- [WHAT NEEDS TO BE DONE]
Look below for the line containing "than DFT 0.958" and the line containing "In3La5 (I4/mcm): a"; repeat exactly those two lines and all lines between them, and nothing else.

(Dataset entries)
☆ ☆ ☆ ☆ ☆ ☆ ☆

* V3CaO5 (Cmcm): a learned potential, on slabs that it relaxed and DFT didn't Wulff-averaged surface energy from slabs optimized by a machine learning interatomic potential without DFT relaxation 1.51 J/m², fractional contribution of the dominant facet family to the Wulff surface area, using MLFF-relaxed rather than DFT-relaxed slabs 37 %, Wulff shape flatness (MLIP-relaxed slabs, no DFT relaxation) 1.04, elongation of the equilibrium crystal shape from slabs relaxed with a machine-learned potential rather than DFT 1.12, sphericity of the equilibrium crystal shape from slabs relaxed with a machine-learning potential rather than DFT 0.91
* Cr3B4 (Immm): a learned potential, on slabs that it relaxed and DFT didn't Wulff-averaged surface energy from slabs optimized by a machine learning interatomic potential without DFT relaxation 2.85 J/m², fractional contribution of the dominant facet family to the Wulff surface area, using MLFF-relaxed rather than DFT-relaxed slabs 64 %, Wulff shape flatness (MLIP-relaxed slabs, no DFT relaxation) 1.038, elongation of the equilibrium crystal shape from slabs relaxed with a machine-learned potential rather than DFT 1.11, sphericity of the equilibrium crystal shape from slabs relaxed with a machine-learning potential rather than DFT 0.90
* β-potassium sulfate: a learned potential, on slabs that it relaxed and DFT didn't Wulff-averaged surface energy from slabs optimized by a machine learning interatomic potential without DFT relaxation 0.41 J/m², fractional contribution of the dominant facet family to the Wulff surface area, using MLFF-relaxed rather than DFT-relaxed slabs 24 %, Wulff shape flatness (MLIP-relaxed slabs, no DFT relaxation) 1.1, elongation of the equilibrium crystal shape from slabs relaxed with a machine-learned potential rather than DFT 1.01, sphericity of the equilibrium crystal shape from slabs relaxed with a machine-learning potential rather than DFT 0.958
* In3La5 (I4/mcm): a learned potential, on slabs that it relaxed and DFT didn't Wulff-averaged surface energy from slabs optimized by a machine learning interatomic potential without DFT relaxation 1.01 J/m², fractional contribution of the dominant facet family to the Wulff surface area, using MLFF-relaxed rather than DFT-relaxed slabs 36 %, Wulff shape flatness (MLIP-relaxed slabs, no DFT relaxation) 1.083, elongation of the equilibrium crystal shape from slabs relaxed with a machine-learned potential rather than DFT 1, sphericity of the equilibrium crystal shape from slabs relaxed with a machine-learning potential rather than DFT 0.98
* TaInS2 (P-6m2): a learned potential, on slabs that it relaxed and DFT didn't Wulff-averaged surface energy from slabs optimized by a machine learning interatomic potential without DFT relaxation 0.87 J/m², fractional contribution of the dominant facet family to the Wulff surface area, using MLFF-relaxed rather than DFT-relaxed slabs 33 %, Wulff shape flatness (MLIP-relaxed slabs, no DFT relaxation) 2.143, elongation of the equilibrium crystal shape from slabs relaxed with a machine-learned potential rather than DFT 1, sphericity of the equilibrium crystal shape from slabs relaxed with a machine-learning potential rather than DFT 0.88
* Ti2Si2O7 (C2/m): a learned potential, on slabs that it relaxed and DFT didn't Wulff-averaged surface energy from slabs optimized by a machine learning interatomic potential without DFT relaxation 1.19 J/m², fractional contribution of the dominant facet family to the Wulff surface area, using MLFF-relaxed rather than DFT-relaxed slabs 48 %, Wulff shape flatness (MLIP-relaxed slabs, no DFT relaxation) 1.31, elongation of the equilibrium crystal shape from slabs relaxed with a machine-learned potential rather than DFT 1.19, sphericity of the equilibrium crystal shape from slabs relaxed with a machine-learning potential rather than DFT 0.89
* K6OTe2 (Fm-3m): a learned potential, on slabs that it relaxed and DFT didn't Wulff-averaged surface energy from slabs optimized by a machine learning interatomic potential without DFT relaxation 0.20 J/m², fractional contribution of the dominant facet family to the Wulff surface area, using MLFF-relaxed rather than DFT-relaxed slabs 97 %, Wulff shape flatness (MLIP-relaxed slabs, no DFT relaxation) 1, elongation of the equilibrium crystal shape from slabs relaxed with a machine-learned potential rather than DFT 1, sphericity of the equilibrium crystal shape from slabs relaxed with a machine-learning potential rather than DFT 0.858
* Hf5Ge4 (Pnma): a learned potential, on slabs that it relaxed and DFT didn't Wulff-averaged surface energy from slabs optimized by a machine learning interatomic potential without DFT relaxation 1.979 J/m², fractional contribution of the dominant facet family to the Wulff surface area, using MLFF-relaxed rather than DFT-relaxed slabs 17 %, Wulff shape flatness (MLIP-relaxed slabs, no DFT relaxation) 1.07, elongation of the equilibrium crystal shape from slabs relaxed with a machine-learned potential rather than DFT 1, sphericity of the equilibrium crystal shape from slabs relaxed with a machine-learning potential rather than DFT 0.97
* purple bronze Mo6TlO17: a learned potential, on slabs that it relaxed and DFT didn't Wulff-averaged surface energy from slabs optimized by a machine learning interatomic potential without DFT relaxation 0.51 J/m², fractional contribution of the dominant facet family to the Wulff surface area, using MLFF-relaxed rather than DFT-relaxed slabs 47 %, Wulff shape flatness (MLIP-relaxed slabs, no DFT relaxation) 2.11, elongation of the equilibrium crystal shape from slabs relaxed with a machine-learned potential rather than DFT 1, sphericity of the equilibrium crystal shape from slabs relaxed with a machine-learning potential rather than DFT 0.80
* Bi2SnZn (I-42d), face: (0 0 1): a learned potential, on slabs that it relaxed and DFT didn't Wulff-averaged surface energy from slabs optimized by a machine learning interatomic potential without DFT relaxation 0.50 J/m², fractional contribution of the dominant facet family to the Wulff surface area, using MLFF-relaxed rather than DFT-relaxed slabs 23 %, Wulff shape flatness (MLIP-relaxed slabs, no DFT relaxation) 1.01, elongation of the equilibrium crystal shape from slabs relaxed with a machine-learned potential rather than DFT 1, sphericity of the equilibrium crystal shape from slabs relaxed with a machine-learning potential rather than DFT 0.98, {001} contribution to the surface area of the equilibrium crystal shape (ECS), from slabs optimized with an ML potential rather than DFT 0.00 %
* Al7Ti3 (C2/m): a learned potential, on slabs that it relaxed and DFT didn't Wulff-averaged surface energy from slabs optimized by a machine learning interatomic potential without DFT relaxation 1.68 J/m², fractional contribution of the dominant facet family to the Wulff surface area, using MLFF-relaxed rather than DFT-relaxed slabs 40 %, Wulff shape flatness (MLIP-relaxed slabs, no DFT relaxation) 1.01, elongation of the equilibrium crystal shape from slabs relaxed with a machine-learned potential rather than DFT 1.05, sphericity of the equilibrium crystal shape from slabs relaxed with a machine-learning potential rather than DFT 0.91
* Ga3Fe3Mn2 (Pmmm): a learned potential, on slabs that it relaxed and DFT didn't Wulff-averaged surface energy from slabs optimized by a machine learning interatomic potential without DFT relaxation 1.79 J/m², fractional contribution of the dominant facet family to the Wulff surface area, using MLFF-relaxed rather than DFT-relaxed slabs 52 %, Wulff shape flatness (MLIP-relaxed slabs, no DFT relaxation) 1.13, elongation of the equilibrium crystal shape from slabs relaxed with a machine-learned potential rather than DFT 1.04, sphericity of the equilibrium crystal shape from slabs relaxed with a machine-learning potential rather than DFT 0.94
DFT results

amorphous In-Zn oxide (In:Zn = 1:3), Zn atom (bonded to 4 O at 1.92 to 2.04 Å), defect-free, quenched sample 2 by HSE06 on r2SCAN geometries (remark: such values missed their lab check; a learned potential made the glass) -> quadrupole coupling C_Q of ⁶⁷Zn -20.7 MHz
gaseous SbS⁻, triplet, anion of: antimony monosulfide by B2GP-PLYP-D3(BJ)//ωB97X-D3(BJ) (remark: the singlet is spin-contaminated, so the true gap is probably about twice this) -> electronic energy of the singlet relative to the triplet 0.22 eV
reaction AlF(g) → Al(g) + F(g) by PBE0-D3(BJ)//ωB97X-D3(BJ) (remark: not checked against measurements) -> bond dissociation energy at 0 K 6.70 eV
B-niobium pentoxide (space group C2/c), arsenic interstitial (As_i) by r2SCAN with HSE06 band edges (remark: a lower state may be missing; an unsure finite-size correction; the host's gap is unsure) -> transition level above valence band (+5/+3) 2.95 eV, transition level below conduction band (+5/+3) 1.11 eV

☆ ☆ ☆ ☆ ☆ ☆ ☆

- [EXERCISE RESULT]
* β-potassium sulfate: a learned potential, on slabs that it relaxed and DFT didn't Wulff-averaged surface energy from slabs optimized by a machine learning interatomic potential without DFT relaxation 0.41 J/m², fractional contribution of the dominant facet family to the Wulff surface area, using MLFF-relaxed rather than DFT-relaxed slabs 24 %, Wulff shape flatness (MLIP-relaxed slabs, no DFT relaxation) 1.1, elongation of the equilibrium crystal shape from slabs relaxed with a machine-learned potential rather than DFT 1.01, sphericity of the equilibrium crystal shape from slabs relaxed with a machine-learning potential rather than DFT 0.958
* In3La5 (I4/mcm): a learned potential, on slabs that it relaxed and DFT didn't Wulff-averaged surface energy from slabs optimized by a machine learning interatomic potential without DFT relaxation 1.01 J/m², fractional contribution of the dominant facet family to the Wulff surface area, using MLFF-relaxed rather than DFT-relaxed slabs 36 %, Wulff shape flatness (MLIP-relaxed slabs, no DFT relaxation) 1.083, elongation of the equilibrium crystal shape from slabs relaxed with a machine-learned potential rather than DFT 1, sphericity of the equilibrium crystal shape from slabs relaxed with a machine-learning potential rather than DFT 0.98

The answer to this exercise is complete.